▶ [Exercise instructions]: Find every line in the records below that contains "Remark", and copy it.

▶ [Provided data]:
Estimates, from a fitted model

ML-estimated lattice thermal conductivity [W/(m K)]:
Cu2Te2Pt is 2.1
In2O4Ru5 is 7.5
SrIn2Ag2Te5 is 0.44
YbRh1.95Fe0.05Si2 is 8
Y2Ni7Sb3 is 3.1
GdZn2Sb2 is 2.4
Ca4.95Ba0.05In2Sb6 is 1.0
Li0.2GaCu0.8Te2 is 3.6
Cu2HgSnO4 is 3.3
Rb2GeZnTe4 (I-42m) is 0.60
HoSiPd is 3.8
Pb0.46Sn0.54S is 0.70
TaFe2Ge is 9
CsMgSb is 1.8
Eu2MnSb2 is 1.4
orthorhombic Tb5(GeSb)2 (No. 64) is 2.1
Predictions of a model fitted to DFT for possibly hypothetical materials (not first-principles results)

ML-r2SCAN+rVV10 run on Ca9Ga2Sn9Bi6Pd in Pm finished: Fermi-level density of states g(EF) in the presence of SOC = 0.271 per eV per atom
ML-r2SCAN+U run on La4CuMn3O12 in P-1 finished: Fermi-level density of states g(EF) in the presence of SOC = 0.074 per eV per atom
ML-r²SCAN run on Ba2RuPt2 in Immm finished: Fermi-level density of states g(EF) in the presence of SOC = 0.559 per eV per atom
ML-r²SCAN run on TaNbZnMn in P4mm finished: Fermi-level density of states g(EF) in the presence of SOC = 0.424 per eV per atom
# Values estimated by a neural network for known or invented materials (not calculations)

Formula & Theory & Remark & CBO (second layer − the first layer) [eV] \\
\hline
In$_{0.25}$Ga$_{0.75}$As$_{0.75}$Sb$_{0.25}$–InGaAs (6.25% In) heterointerface on a (001) InP substrate & ML-HSE06 + SOC & this method failed a lab check & 0.00 \\
InGaAs (31.25% In)–AlP heterointerface on a (110) GaAs substrate & ML-HSE06 + SOC & this method failed a lab check & 0.05 \\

Neural-network predictions for possibly hypothetical materials (not calculations).

At the ML-DFT-r2SCAN level, Sr4AlVGe6Ir4Pd4 (space group Pmm2) shows an intraband plasma frequency of 2.61 eV.

At the ML-DFT-r2SCAN level, Cu8Cr2Sc3YGe6 (space group P63/mmc) shows an intraband plasma frequency of 1.99 eV.

According to ML-DFT-r2SCAN, Ni2Ti4B (space group Fd-3m) has an intraband plasma frequency of 1.64 eV.

According to ML-DFT-r2SCAN, IrHgCuInZr4 (space group P-42m) has an intraband plasma frequency of 3.13 eV.

According to ML-DFT-r2SCAN, Zr3CS (space group Cmcm) has an intraband plasma frequency of 2.87 eV.

At the ML-DFT-r2SCAN level, Sn4V3TaAs (space group I4mm) shows an intraband plasma frequency of 2.20 eV.

At the ML-DFT-r2SCAN level, BiZr6Mg (space group Amm2) shows an intraband plasma frequency of 2.22 eV.

According to ML-DFT-r2SCAN, GdFe5 (space group C2/m) has an intraband plasma frequency of 3.73 eV.

According to ML-DFT-r2SCAN, RuCoYSi2 (space group I-4m2) has an intraband plasma frequency of 4.55 eV.

According to ML-DFT-r2SCAN, NiCo2Cr (space group R-3m) has an intraband plasma frequency of 3.28 eV.

According to ML-DFT-r2SCAN, Co2AlLa2 (space group Immm) has an intraband plasma frequency of 2.68 eV.

At the ML-DFT-r2SCAN level, CuPtTiMg (space group P-1) shows an intraband plasma frequency of 3.03 eV.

Crystal, Symmetry, Case, Method, Remark, Result
NdPO4, I4_1/a, -, ML-r²SCAN, -, shear modulus 66 GPa
AsOF3, P-1, -, ML-HSE, -, electronic permittivity 2.1
ordered Mg0.5Zn0.5O(11-20) surface, P3m1, from the bulk band edges, ML-HSE, -, ionization energy 6.5 eV
Al2FeO4, Pm, -, ML-HSE, -, electronic permittivity 3.5
Bi solute in Pt at 400 K, -, -, ML-r²SCAN, -, free energy of segregation to grain boundaries -0.8 eV
Ga2GeTe, I-42d, -, ML-r2SCAN+rVV10, without LO-TO splitting, highest zone-center phonon frequency 287 cm-1
BiAlO3(11-20) (R3c) grown on BN(100) (F-43m), -, -, ML-r2SCAN+rVV10 with HSE06 band edges, -, valence offset (film less substrate) -1.4 eV
amorphous Nb18Ge14Se68 (at.%), -, -, ML-r2SCAN+D3, a learned potential made the glass, formation energy -0.4 eV/atom
two-layer ZrSe5, -, -, ML-r2SCAN+rVV10, this method failed a lab check, work of separation 0.27 J/m²
amorphous Si24Te64Se12 (at.%), -, -, ML-r2SCAN with HSE06's shift, a learned potential made the glass; this method failed a lab check, estimated Tauc gap 1.0 eV
amorphous In15Ge15Te41Se29 (at.%), -, -, ML-r2SCAN+rVV10, a learned potential made the glass, density 5.3 g/cm³
"InP0.6875As0.3125–ZnTe0.625S0.375 heterointerface, strained to InP (001)", -, -, ML-HSE06 + SOC, this method failed a lab check, electron barrier from the first layer into the second 0.8 eV
Nb3Ga2 on Si(110), -, -, ML-r2SCAN with HSE06 band edges, this method failed a lab check, electron barrier 0.4 eV
MoKRbO4(31-1) surface, Cc, -, ML-r2SCAN+rVV10, -, surface energy 0.4 J/m2
"Ga0.375Al0.625N–Al0.625In0.375N heterointerface, strained to AlN (0001)", -, -, ML-HSE06 + SOC, this method failed a lab check, electron barrier from the first layer into the second -1.3 eV
ML SnO on a graphite electrode, -, -, ML-r2SCAN+rVV10, -, unrelaxed work of separation 0.2 J/m²
Cu2MgSiTe4, I-42m, Si vacancy, ML-HSE, further charges may be stable, transition level above valence band (0/-1) 0.7 eV
PtS2, R-3m, Cr_Pt center, ML-r2SCAN+rVV10 with HSE06 band edges, further charges may be stable, transition level above valence band (0/-1) 0.9 eV
AgLaSrTe3, Cmcm, -, ML-r2SCAN+rVV10, without LO-TO splitting, highest zone-center phonon frequency 147 cm-1
NiPrO3, Pnma, -, ML-r²SCAN, 4f levels left out, estimated band gap 0.0 eV
"amorphous SnO2–WO3–In2O3–SrO (61.3 mol% SnO2, 17.2 mol% WO3, 7.5 mol% In2O3, 14 mol% SrO)", -, -, ML-r²SCAN, a learned potential made the glass, static dielectric constant 14
BeLi2B2O5, C2/c, -, ML-HSE, -, estimated band gap 7.7 eV
Mg2HfLa(10-14) surface, R-3m, -, ML-RPBE, -, adsorption energy of N by RPBE -2.3 eV
Tl2PaLaRb4Te7, R-3m, -, ML-r2SCAN+rVV10, -, bulk modulus 24 GPa
Ibam SiS2(010) on P42/mbc PdSe(100), -, -, ML-r2SCAN+rVV10 with HSE06 band edges, -, valence offset (film less substrate) -1.3 eV
Ga3CrV12, Pmmm, -, ML-r²SCAN, -, formation energy -0.2 eV/atom
Pd11Mo9Mn5Ti6, P-6m2, -, ML-r²SCAN, -, estimated band gap 0.0 eV
"PbTiO3–SrTi0.5Sn0.5O3 heterointerface, strained to SrTiO3 (001)", -, -, an ML model of a dielectric-dependent hybrid + SOC, this method failed a lab check, electron barrier from the first layer into the second 1.4 eV
Zr4ScTiSi4, Cm, -, ML-r²SCAN, -, phonon-limited resistivity at 300 K 63 μΩ cm
Pr2NiZrO6, P21/c, -, ML-r2SCAN+U and HSE06, -, electronic permittivity 4.4
CuBr(110) (F-43m) grown on WSe2(0001) (P6_3/mmc), -, -, ML-r2SCAN+rVV10 with HSE06 band edges, -, valence offset (film less substrate) -0.6 eV
TiCaGe2Se6, R3, Va_Ge center, ML-HSE, further charges may be stable, transition level above valence band (0/-1) 1.0 eV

▶ [Response area]:
Formula & Theory & Remark & CBO (second layer − the first layer) [eV] \\
Crystal, Symmetry, Case, Method, Remark, Result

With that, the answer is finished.